Work required: Beginning with the line that contains "With r2SCAN shifted to the HSE06 gap, we obtain for Fe1" in the material below, print each line exactly until the line that contains "With r2SCAN shifted to the HSE06 gap, we obtain for CsVN2" has been printed, then stop.

===== Raw data =====

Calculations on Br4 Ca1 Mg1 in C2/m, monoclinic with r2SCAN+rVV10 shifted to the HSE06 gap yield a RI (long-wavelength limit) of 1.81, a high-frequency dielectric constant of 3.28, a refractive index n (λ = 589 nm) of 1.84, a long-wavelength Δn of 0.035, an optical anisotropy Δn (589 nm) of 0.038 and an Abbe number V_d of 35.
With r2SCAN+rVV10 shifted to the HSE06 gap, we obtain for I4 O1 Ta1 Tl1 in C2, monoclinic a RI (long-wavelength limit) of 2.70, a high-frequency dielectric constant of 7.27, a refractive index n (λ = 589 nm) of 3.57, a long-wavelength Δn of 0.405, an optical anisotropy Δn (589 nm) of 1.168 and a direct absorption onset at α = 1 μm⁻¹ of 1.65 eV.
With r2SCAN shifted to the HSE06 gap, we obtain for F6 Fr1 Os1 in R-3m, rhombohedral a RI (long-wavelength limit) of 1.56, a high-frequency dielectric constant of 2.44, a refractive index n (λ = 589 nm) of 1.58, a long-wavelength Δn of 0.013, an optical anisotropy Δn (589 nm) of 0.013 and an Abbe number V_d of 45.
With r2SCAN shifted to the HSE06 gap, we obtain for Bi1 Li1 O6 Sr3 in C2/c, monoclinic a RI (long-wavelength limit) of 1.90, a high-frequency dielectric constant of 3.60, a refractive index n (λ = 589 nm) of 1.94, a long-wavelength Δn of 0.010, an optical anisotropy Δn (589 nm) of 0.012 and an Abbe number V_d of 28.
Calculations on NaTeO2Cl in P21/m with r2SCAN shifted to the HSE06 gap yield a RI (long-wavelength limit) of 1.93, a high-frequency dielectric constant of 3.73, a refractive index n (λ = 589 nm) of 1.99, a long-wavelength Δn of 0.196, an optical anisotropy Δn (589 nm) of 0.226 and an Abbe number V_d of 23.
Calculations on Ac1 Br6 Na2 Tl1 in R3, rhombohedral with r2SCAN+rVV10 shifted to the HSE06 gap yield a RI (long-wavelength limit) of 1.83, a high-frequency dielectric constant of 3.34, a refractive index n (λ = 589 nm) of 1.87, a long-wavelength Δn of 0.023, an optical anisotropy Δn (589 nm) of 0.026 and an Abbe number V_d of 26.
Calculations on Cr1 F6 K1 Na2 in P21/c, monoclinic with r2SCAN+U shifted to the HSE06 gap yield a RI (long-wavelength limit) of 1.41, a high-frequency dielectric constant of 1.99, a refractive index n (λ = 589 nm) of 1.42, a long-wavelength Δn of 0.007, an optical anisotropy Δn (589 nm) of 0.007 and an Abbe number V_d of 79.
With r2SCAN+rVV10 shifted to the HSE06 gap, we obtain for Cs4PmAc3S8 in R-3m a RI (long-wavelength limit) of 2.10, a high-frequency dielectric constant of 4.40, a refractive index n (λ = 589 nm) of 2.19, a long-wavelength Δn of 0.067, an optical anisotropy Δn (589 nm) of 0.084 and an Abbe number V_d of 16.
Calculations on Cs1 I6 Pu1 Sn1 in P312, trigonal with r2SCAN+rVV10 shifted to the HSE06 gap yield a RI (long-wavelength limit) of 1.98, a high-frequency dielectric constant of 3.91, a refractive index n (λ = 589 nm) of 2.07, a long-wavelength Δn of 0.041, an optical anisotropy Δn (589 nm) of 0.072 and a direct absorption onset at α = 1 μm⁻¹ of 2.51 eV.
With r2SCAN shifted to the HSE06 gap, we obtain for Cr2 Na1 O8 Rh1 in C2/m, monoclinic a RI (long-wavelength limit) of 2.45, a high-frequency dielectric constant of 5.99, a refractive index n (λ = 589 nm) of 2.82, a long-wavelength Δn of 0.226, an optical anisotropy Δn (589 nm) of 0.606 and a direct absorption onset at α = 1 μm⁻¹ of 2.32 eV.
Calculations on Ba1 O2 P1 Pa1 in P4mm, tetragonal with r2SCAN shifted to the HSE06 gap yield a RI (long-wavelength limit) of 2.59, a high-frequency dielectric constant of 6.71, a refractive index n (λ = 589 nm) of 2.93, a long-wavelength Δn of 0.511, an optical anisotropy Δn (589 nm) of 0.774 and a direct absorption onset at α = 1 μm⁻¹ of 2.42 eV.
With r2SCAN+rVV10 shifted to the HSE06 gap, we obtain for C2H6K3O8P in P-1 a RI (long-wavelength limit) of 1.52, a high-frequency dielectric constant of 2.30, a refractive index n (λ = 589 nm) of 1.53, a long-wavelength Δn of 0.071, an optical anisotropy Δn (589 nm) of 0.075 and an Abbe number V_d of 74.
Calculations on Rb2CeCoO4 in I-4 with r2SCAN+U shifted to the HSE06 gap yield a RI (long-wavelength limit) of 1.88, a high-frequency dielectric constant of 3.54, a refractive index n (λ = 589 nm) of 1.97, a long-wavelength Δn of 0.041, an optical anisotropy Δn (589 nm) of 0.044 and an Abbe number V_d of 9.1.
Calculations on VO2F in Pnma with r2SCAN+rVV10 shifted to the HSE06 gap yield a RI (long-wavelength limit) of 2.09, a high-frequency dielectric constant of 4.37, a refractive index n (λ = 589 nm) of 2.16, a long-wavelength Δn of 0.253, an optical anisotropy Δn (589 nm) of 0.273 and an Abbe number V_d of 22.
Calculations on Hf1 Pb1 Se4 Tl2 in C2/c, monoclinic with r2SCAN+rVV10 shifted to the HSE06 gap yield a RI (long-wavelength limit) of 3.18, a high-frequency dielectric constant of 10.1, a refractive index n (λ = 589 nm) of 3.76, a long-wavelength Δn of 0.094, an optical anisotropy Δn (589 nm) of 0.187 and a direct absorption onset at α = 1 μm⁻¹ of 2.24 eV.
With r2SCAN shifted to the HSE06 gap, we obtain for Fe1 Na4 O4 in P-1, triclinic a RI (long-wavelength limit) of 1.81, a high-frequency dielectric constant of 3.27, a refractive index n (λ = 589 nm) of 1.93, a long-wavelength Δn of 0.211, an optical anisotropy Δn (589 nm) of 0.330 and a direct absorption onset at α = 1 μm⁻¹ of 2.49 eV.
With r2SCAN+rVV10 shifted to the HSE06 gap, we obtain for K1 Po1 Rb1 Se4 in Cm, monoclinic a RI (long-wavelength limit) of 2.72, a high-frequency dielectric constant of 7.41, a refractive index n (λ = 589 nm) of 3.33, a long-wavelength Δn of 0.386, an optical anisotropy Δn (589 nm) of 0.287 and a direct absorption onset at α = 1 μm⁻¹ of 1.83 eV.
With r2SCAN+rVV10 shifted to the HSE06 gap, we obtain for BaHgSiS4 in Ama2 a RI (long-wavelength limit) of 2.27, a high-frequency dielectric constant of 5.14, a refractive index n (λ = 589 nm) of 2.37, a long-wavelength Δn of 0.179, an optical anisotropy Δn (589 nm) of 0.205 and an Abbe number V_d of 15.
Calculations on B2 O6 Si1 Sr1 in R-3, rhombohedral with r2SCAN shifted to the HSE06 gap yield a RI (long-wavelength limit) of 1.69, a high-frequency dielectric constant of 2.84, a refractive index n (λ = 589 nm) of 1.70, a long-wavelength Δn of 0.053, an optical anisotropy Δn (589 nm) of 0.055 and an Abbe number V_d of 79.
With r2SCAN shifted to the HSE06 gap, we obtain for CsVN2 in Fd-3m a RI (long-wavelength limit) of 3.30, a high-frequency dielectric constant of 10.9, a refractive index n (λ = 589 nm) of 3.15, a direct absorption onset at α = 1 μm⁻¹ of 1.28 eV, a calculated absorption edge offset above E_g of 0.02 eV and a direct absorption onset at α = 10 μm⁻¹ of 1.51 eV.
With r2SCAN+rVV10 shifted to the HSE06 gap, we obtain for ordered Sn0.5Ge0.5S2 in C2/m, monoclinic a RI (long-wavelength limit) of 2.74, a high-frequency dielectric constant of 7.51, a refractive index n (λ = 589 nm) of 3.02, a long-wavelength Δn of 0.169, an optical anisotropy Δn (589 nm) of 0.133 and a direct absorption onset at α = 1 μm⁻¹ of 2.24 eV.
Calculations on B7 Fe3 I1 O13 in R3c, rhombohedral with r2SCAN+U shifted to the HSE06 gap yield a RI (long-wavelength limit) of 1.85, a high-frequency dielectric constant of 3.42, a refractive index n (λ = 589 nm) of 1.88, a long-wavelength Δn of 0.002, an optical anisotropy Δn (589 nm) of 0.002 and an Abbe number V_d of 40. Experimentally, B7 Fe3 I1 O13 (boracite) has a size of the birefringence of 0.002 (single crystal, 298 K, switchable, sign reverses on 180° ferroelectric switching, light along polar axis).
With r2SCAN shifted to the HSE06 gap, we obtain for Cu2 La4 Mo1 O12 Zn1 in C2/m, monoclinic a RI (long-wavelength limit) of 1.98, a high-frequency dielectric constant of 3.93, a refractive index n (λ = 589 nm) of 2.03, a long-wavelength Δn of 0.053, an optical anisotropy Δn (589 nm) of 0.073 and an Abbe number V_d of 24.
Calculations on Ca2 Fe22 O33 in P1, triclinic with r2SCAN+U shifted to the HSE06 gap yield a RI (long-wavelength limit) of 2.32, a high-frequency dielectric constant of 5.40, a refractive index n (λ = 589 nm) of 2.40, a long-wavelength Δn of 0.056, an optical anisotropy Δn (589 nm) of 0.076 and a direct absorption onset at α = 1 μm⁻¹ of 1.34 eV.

=====

Response to the exercise:
With r2SCAN shifted to the HSE06 gap, we obtain for Fe1 Na4 O4 in P-1, triclinic a RI (long-wavelength limit) of 1.81, a high-frequency dielectric constant of 3.27, a refractive index n (λ = 589 nm) of 1.93, a long-wavelength Δn of 0.211, an optical anisotropy Δn (589 nm) of 0.330 and a direct absorption onset at α = 1 μm⁻¹ of 2.49 eV.
With r2SCAN+rVV10 shifted to the HSE06 gap, we obtain for K1 Po1 Rb1 Se4 in Cm, monoclinic a RI (long-wavelength limit) of 2.72, a high-frequency dielectric constant of 7.41, a refractive index n (λ = 589 nm) of 3.33, a long-wavelength Δn of 0.386, an optical anisotropy Δn (589 nm) of 0.287 and a direct absorption onset at α = 1 μm⁻¹ of 1.83 eV.
With r2SCAN+rVV10 shifted to the HSE06 gap, we obtain for BaHgSiS4 in Ama2 a RI (long-wavelength limit) of 2.27, a high-frequency dielectric constant of 5.14, a refractive index n (λ = 589 nm) of 2.37, a long-wavelength Δn of 0.179, an optical anisotropy Δn (589 nm) of 0.205 and an Abbe number V_d of 15.
Calculations on B2 O6 Si1 Sr1 in R-3, rhombohedral with r2SCAN shifted to the HSE06 gap yield a RI (long-wavelength limit) of 1.69, a high-frequency dielectric constant of 2.84, a refractive index n (λ = 589 nm) of 1.70, a long-wavelength Δn of 0.053, an optical anisotropy Δn (589 nm) of 0.055 and an Abbe number V_d of 79.
With r2SCAN shifted to the HSE06 gap, we obtain for CsVN2 in Fd-3m a RI (long-wavelength limit) of 3.30, a high-frequency dielectric constant of 10.9, a refractive index n (λ = 589 nm) of 3.15, a direct absorption onset at α = 1 μm⁻¹ of 1.28 eV, a calculated absorption edge offset above E_g of 0.02 eV and a direct absorption onset at α = 10 μm⁻¹ of 1.51 eV.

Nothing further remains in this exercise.